● **Directions for this task**:
From the entries below, return only the lines starting at the one that contains "Fe2ScSbS5 [P21/c]; ML-r²SCAN+rVV10;" and ending at the one that contains "WCrPd6 [P4/mmm]; ML-r2SCAN;", exactly as they stand.

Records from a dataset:
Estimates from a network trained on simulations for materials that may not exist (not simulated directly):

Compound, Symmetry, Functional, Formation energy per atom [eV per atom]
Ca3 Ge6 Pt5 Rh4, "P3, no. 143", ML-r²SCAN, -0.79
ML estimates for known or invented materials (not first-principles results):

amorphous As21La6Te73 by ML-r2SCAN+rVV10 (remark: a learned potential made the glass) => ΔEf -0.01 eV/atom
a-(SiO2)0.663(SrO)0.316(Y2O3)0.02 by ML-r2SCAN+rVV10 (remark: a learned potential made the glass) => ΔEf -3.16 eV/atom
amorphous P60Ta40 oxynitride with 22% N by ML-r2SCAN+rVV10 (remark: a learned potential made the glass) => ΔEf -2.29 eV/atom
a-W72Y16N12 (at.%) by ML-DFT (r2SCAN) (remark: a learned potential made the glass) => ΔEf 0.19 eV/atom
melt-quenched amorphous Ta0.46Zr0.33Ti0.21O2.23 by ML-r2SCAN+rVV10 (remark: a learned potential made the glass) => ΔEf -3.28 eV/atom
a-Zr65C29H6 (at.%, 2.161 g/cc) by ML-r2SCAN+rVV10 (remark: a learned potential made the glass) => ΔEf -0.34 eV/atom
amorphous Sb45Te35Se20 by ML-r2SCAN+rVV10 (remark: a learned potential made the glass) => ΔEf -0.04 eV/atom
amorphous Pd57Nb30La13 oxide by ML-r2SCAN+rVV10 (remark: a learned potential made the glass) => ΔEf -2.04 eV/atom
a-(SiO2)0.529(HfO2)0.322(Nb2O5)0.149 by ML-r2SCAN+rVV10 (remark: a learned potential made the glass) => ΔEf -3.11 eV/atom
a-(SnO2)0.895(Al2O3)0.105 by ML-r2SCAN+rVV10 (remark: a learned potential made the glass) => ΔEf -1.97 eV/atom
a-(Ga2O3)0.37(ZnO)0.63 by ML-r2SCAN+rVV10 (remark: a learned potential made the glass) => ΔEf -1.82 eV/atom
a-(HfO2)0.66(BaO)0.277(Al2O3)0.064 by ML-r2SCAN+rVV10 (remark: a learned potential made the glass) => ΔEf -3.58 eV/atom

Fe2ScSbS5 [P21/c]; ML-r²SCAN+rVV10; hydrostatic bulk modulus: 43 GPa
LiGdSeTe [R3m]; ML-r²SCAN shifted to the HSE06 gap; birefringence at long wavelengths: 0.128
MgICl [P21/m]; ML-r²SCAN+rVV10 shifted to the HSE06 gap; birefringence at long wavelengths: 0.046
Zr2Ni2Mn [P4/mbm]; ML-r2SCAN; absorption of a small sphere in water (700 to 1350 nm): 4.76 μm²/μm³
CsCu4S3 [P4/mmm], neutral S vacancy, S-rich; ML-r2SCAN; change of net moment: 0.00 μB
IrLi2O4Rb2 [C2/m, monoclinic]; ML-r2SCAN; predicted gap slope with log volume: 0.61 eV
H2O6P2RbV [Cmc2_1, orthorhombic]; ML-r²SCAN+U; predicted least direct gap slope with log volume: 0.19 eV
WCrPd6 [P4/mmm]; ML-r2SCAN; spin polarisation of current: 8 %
--
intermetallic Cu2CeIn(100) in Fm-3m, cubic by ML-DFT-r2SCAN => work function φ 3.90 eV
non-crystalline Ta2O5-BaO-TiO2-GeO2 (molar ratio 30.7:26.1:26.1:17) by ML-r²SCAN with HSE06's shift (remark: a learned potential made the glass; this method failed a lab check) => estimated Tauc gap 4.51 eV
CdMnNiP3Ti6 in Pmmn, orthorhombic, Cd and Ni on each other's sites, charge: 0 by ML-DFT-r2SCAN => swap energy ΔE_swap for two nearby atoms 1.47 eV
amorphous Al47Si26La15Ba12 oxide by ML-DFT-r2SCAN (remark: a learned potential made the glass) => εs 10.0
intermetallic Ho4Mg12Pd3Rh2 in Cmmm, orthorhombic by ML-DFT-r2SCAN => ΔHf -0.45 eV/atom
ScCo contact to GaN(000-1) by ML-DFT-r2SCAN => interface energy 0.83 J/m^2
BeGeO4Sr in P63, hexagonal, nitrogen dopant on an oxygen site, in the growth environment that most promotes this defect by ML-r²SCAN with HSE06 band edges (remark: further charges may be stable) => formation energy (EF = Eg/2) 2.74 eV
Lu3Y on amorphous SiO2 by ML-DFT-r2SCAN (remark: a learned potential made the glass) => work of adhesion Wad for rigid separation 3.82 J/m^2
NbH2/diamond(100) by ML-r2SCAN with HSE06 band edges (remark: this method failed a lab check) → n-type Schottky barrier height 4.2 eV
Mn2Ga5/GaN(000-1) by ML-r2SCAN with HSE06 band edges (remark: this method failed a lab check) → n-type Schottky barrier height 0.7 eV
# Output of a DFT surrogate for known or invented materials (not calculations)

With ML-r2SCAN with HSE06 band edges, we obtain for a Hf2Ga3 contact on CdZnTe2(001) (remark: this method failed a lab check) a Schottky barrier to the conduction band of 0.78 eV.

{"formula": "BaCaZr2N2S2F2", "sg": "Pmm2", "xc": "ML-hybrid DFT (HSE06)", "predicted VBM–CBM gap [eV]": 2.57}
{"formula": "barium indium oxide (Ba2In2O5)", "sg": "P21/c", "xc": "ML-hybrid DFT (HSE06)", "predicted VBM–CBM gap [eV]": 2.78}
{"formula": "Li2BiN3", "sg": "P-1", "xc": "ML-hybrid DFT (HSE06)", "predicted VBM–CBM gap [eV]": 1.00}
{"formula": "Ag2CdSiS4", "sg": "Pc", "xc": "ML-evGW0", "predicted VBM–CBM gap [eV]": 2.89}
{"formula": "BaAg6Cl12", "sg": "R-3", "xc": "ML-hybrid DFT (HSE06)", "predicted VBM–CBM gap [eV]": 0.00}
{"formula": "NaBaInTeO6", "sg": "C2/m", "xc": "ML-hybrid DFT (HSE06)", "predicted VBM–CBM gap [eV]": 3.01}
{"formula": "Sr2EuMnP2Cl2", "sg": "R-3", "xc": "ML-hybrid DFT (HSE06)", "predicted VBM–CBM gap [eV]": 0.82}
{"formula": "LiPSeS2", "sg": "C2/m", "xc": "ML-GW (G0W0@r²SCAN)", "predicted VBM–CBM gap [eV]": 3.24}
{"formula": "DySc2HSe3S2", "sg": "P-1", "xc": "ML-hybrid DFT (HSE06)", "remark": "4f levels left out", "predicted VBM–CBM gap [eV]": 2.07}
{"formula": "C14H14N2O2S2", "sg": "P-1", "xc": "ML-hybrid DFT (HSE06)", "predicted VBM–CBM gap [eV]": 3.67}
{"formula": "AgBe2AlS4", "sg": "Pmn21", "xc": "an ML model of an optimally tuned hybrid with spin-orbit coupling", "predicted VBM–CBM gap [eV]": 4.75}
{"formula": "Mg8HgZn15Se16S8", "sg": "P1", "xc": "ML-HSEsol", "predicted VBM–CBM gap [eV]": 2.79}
---
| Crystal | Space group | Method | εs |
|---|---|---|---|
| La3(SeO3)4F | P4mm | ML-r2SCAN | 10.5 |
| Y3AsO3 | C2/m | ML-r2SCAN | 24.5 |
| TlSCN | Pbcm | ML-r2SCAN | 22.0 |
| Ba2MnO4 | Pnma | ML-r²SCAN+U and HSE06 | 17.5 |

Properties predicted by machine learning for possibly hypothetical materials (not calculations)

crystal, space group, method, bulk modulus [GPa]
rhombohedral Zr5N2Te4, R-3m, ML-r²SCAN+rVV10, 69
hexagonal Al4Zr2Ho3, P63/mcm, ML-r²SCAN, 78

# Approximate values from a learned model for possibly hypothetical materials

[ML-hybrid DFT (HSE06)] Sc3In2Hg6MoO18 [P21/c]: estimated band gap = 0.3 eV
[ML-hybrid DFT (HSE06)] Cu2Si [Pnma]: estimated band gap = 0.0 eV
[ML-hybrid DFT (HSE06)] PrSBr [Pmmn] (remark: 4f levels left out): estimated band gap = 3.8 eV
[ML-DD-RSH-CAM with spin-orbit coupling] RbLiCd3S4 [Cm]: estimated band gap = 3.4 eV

● **Task solution**:
Fe2ScSbS5 [P21/c]; ML-r²SCAN+rVV10; hydrostatic bulk modulus: 43 GPa
LiGdSeTe [R3m]; ML-r²SCAN shifted to the HSE06 gap; birefringence at long wavelengths: 0.128
MgICl [P21/m]; ML-r²SCAN+rVV10 shifted to the HSE06 gap; birefringence at long wavelengths: 0.046
Zr2Ni2Mn [P4/mbm]; ML-r2SCAN; absorption of a small sphere in water (700 to 1350 nm): 4.76 μm²/μm³
CsCu4S3 [P4/mmm], neutral S vacancy, S-rich; ML-r2SCAN; change of net moment: 0.00 μB
IrLi2O4Rb2 [C2/m, monoclinic]; ML-r2SCAN; predicted gap slope with log volume: 0.61 eV
H2O6P2RbV [Cmc2_1, orthorhombic]; ML-r²SCAN+U; predicted least direct gap slope with log volume: 0.19 eV
WCrPd6 [P4/mmm]; ML-r2SCAN; spin polarisation of current: 8 %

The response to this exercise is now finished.